» **The task**: In the entries below, every line that contains "predicts" must be located and copied.

★ ★ ★ ★ ★ ★ ★

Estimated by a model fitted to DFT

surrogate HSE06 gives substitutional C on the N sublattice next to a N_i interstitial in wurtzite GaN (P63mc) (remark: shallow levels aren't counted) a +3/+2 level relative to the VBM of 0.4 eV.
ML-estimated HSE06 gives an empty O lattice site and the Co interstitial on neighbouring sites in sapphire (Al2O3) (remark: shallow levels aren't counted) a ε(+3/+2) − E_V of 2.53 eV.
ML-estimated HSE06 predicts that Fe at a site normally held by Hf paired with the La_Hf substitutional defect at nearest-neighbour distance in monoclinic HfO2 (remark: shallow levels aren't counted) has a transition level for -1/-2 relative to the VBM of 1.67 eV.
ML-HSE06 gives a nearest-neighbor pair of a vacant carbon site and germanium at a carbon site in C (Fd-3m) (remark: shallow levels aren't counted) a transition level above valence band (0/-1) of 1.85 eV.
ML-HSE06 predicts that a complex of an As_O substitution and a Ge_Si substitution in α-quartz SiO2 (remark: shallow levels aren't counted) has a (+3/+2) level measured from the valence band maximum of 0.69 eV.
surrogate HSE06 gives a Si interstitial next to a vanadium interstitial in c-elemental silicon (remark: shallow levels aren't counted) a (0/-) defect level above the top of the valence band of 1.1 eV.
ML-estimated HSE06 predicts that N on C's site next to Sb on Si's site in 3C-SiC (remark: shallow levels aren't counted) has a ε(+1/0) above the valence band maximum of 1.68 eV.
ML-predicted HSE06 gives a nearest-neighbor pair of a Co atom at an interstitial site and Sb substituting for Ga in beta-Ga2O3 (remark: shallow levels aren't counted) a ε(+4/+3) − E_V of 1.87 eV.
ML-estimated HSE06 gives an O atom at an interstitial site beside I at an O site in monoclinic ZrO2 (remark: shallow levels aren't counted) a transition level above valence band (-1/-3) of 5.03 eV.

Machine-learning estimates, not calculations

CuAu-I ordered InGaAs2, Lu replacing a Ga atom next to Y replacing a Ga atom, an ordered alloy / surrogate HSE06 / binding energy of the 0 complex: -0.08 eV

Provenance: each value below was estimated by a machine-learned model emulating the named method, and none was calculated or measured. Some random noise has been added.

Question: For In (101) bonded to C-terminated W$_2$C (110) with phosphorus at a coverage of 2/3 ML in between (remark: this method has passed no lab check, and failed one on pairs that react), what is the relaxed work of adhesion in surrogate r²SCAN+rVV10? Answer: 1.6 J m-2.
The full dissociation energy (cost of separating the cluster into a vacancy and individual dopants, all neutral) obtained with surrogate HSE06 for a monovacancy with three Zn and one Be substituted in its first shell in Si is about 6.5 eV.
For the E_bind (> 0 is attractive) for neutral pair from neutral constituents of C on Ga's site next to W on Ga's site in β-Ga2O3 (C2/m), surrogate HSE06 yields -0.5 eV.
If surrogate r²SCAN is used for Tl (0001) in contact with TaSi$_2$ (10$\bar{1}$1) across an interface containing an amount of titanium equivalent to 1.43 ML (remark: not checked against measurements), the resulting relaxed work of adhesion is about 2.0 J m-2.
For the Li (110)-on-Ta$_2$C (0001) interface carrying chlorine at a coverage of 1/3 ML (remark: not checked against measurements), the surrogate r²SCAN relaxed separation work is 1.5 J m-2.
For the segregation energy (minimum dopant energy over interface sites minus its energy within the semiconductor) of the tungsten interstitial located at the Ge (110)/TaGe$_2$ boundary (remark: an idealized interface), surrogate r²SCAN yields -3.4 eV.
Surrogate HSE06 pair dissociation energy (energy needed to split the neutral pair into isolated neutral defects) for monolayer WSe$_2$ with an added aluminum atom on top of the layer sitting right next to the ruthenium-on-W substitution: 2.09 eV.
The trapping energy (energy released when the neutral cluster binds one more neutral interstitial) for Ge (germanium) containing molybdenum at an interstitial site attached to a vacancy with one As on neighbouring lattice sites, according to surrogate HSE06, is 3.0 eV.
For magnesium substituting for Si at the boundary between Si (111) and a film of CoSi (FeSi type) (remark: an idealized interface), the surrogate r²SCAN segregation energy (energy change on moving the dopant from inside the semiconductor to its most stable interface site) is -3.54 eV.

★ ★ ★ ★ ★ ★ ★

» **Written answer**:
ML-estimated HSE06 predicts that Fe at a site normally held by Hf paired with the La_Hf substitutional defect at nearest-neighbour distance in monoclinic HfO2 (remark: shallow levels aren't counted) has a transition level for -1/-2 relative to the VBM of 1.67 eV.
ML-HSE06 predicts that a complex of an As_O substitution and a Ge_Si substitution in α-quartz SiO2 (remark: shallow levels aren't counted) has a (+3/+2) level measured from the valence band maximum of 0.69 eV.
ML-estimated HSE06 predicts that N on C's site next to Sb on Si's site in 3C-SiC (remark: shallow levels aren't counted) has a ε(+1/0) above the valence band maximum of 1.68 eV.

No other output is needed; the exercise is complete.